◆ Problem description ◆
Everything from the line containing "7.9 Å³ per atom" to the last line of the entries must be reproduced exactly, and nothing outside that range.

◆ Source material ◆

--- --- ---

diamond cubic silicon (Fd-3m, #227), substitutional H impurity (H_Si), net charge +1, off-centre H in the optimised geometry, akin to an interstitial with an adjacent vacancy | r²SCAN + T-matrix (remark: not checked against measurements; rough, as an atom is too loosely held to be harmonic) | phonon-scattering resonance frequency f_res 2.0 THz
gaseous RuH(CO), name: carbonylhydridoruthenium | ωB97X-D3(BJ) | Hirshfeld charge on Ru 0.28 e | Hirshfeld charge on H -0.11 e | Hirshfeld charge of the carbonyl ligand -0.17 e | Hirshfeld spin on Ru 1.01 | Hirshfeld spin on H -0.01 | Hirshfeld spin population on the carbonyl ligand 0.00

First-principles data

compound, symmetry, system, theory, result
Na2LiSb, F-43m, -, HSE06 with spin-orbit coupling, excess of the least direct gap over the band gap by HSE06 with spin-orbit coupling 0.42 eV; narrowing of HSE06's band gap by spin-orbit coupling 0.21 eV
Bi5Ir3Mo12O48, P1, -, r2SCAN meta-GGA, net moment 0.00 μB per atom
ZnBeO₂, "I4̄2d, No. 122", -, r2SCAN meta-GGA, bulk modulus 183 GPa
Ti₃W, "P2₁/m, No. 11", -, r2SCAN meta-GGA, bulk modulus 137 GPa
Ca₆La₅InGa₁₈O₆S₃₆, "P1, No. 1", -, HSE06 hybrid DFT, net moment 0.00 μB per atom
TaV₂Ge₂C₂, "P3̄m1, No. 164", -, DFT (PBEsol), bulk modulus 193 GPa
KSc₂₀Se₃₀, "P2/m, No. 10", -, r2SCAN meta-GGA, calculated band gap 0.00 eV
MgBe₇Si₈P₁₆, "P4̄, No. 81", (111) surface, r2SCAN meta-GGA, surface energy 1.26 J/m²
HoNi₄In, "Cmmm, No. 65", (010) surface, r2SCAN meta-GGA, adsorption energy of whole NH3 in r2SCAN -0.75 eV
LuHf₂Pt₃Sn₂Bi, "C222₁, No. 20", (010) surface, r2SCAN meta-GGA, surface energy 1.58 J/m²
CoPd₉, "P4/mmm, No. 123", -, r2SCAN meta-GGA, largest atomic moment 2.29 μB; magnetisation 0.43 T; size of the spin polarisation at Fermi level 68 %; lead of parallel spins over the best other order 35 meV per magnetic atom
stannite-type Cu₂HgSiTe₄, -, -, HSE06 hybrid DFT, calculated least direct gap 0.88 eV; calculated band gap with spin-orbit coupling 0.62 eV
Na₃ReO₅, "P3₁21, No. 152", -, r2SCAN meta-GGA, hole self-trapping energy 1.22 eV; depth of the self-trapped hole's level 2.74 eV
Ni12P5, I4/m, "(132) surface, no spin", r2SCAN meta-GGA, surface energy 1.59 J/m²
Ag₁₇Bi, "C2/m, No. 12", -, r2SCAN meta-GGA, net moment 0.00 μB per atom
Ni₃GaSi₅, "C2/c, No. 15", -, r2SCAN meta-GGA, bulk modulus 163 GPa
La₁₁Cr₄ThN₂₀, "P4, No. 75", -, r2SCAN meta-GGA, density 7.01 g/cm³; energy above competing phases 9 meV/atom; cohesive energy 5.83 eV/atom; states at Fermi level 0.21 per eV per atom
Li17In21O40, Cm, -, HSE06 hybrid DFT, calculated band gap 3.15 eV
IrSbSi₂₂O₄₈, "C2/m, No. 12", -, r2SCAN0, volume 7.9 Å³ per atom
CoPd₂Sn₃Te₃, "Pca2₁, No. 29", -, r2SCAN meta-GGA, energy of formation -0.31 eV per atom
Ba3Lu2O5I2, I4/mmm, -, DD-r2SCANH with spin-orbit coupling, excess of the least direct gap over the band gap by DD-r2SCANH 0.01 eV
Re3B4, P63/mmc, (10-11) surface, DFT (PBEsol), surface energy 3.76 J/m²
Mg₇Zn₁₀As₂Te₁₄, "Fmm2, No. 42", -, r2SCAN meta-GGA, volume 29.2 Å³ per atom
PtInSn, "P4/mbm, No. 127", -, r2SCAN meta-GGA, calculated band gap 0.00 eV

--- --- ---

◆ Your solution ◆
IrSbSi₂₂O₄₈, "C2/m, No. 12", -, r2SCAN0, volume 7.9 Å³ per atom
CoPd₂Sn₃Te₃, "Pca2₁, No. 29", -, r2SCAN meta-GGA, energy of formation -0.31 eV per atom
Ba3Lu2O5I2, I4/mmm, -, DD-r2SCANH with spin-orbit coupling, excess of the least direct gap over the band gap by DD-r2SCANH 0.01 eV
Re3B4, P63/mmc, (10-11) surface, DFT (PBEsol), surface energy 3.76 J/m²
Mg₇Zn₁₀As₂Te₁₄, "Fmm2, No. 42", -, r2SCAN meta-GGA, volume 29.2 Å³ per atom
PtInSn, "P4/mbm, No. 127", -, r2SCAN meta-GGA, calculated band gap 0.00 eV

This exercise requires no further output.